Brief
From the data, return each line holding the word "above".
-*-
Simulation summary

HSE06 predicts that Ti8Sn15TeO48 (Cm) has a formation enthalpy of -2.10 eV per atom.

r2SCAN+rVV10 gives rhombohedral Sb4Te2Se (R-3m, rhombohedral) a minimum site-exchange energy of two unlike atoms of 0.34 eV.

r2SCAN+U predicts that monoclinic HfV3O9 (Cc, monoclinic) (remark: the magnetic order is undecided) has a magnetization M of 0.08 Bohr magnetons per atom.

r2SCAN predicts that triclinic CeHf7O16 (P1, triclinic) has a formation enthalpy of -3.75 eV per atom.

r2SCAN+U gives a neutral O monovacancy in Y3Fe3Sc2O12 garnet a net moment change per monovacancy (ΔM_vac) of 0.00 μB.

r2SCAN predicts that trigonal Rh2Ti2V2N3 (P-3m1, trigonal) has a theoretical density of 7.57 g/cm³, an energy above the convex hull of competing phases of 94 meV/atom, an atomisation energy per atom of 6.10 eV per atom and a DOS at EF of 0.59 per eV per atom.

r2SCAN gives monoclinic Ba24(BO3)8P7F (Cm, monoclinic) a computed electronic band gap of 0.58 eV.

r2SCAN predicts that CoMn4N4 (I4/m) has a formation enthalpy of -0.45 eV per atom.

r2SCAN+rVV10 gives orthorhombic YBiS3 (Pnma, orthorhombic) a volume per atom of 25.0 Å^3/atom.

HSE06 predicts that Si-wadeite (K2Si4O9) has a computed Eg (direct) of 7.07 eV.

r2SCAN predicts that orthorhombic WRe2Co (Cmcm, orthorhombic) (remark: the magnetic order is undecided) has a largest local moment of 1.11 μB, a Js of 0.20 T, an absolute value of the spin polarization at EF of 24 % and an energetic preference for ferromagnetism over the lowest-lying alternative ordering of 3 meV per magnetic atom.

r2SCAN+rVV10 gives BaSr2Mg6N6 (P-31m) a theoretical density of 4.08 g/cm³, an energy above the convex hull of competing phases of 35 meV/atom and an atomisation energy per atom of 3.93 eV per atom.

r2SCAN predicts that hexagonal Li3La2As3 (11-21) (P6_3/mcm, hexagonal) (remark: on (11−21), N next to La and Li, H to As) has a DFT-r2SCAN energy of side-by-side NH3 dissociation products of -0.52 eV.

band alignment (HSE06, as a correction to r2SCAN) predicts that the (001) surface of SrHfO3 (Pnma) (against: GaN) (remark: from the mean of two faces 1.7 eV apart; about 1.7 eV more on a face of like energy) has a HSE06 limiting barrier height from GaN at the most stable surface of -0.50 eV.

r2SCAN+rVV10 gives the (0001) surface of K2Sr8Te9 (R-3m) an electron affinity (semilocal DFT) of -0.64 eV and a semilocal IP of 1.48 eV.

r2SCAN gives tetragonal Li2O (100) (P4_2/mnm, tetragonal) a surface energy per unit area of 0.94 J/m2.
-*-
Result
r2SCAN predicts that trigonal Rh2Ti2V2N3 (P-3m1, trigonal) has a theoretical density of 7.57 g/cm³, an energy above the convex hull of competing phases of 94 meV/atom, an atomisation energy per atom of 6.10 eV per atom and a DOS at EF of 0.59 per eV per atom.
r2SCAN+rVV10 gives BaSr2Mg6N6 (P-31m) a theoretical density of 4.08 g/cm³, an energy above the convex hull of competing phases of 35 meV/atom and an atomisation energy per atom of 3.93 eV per atom.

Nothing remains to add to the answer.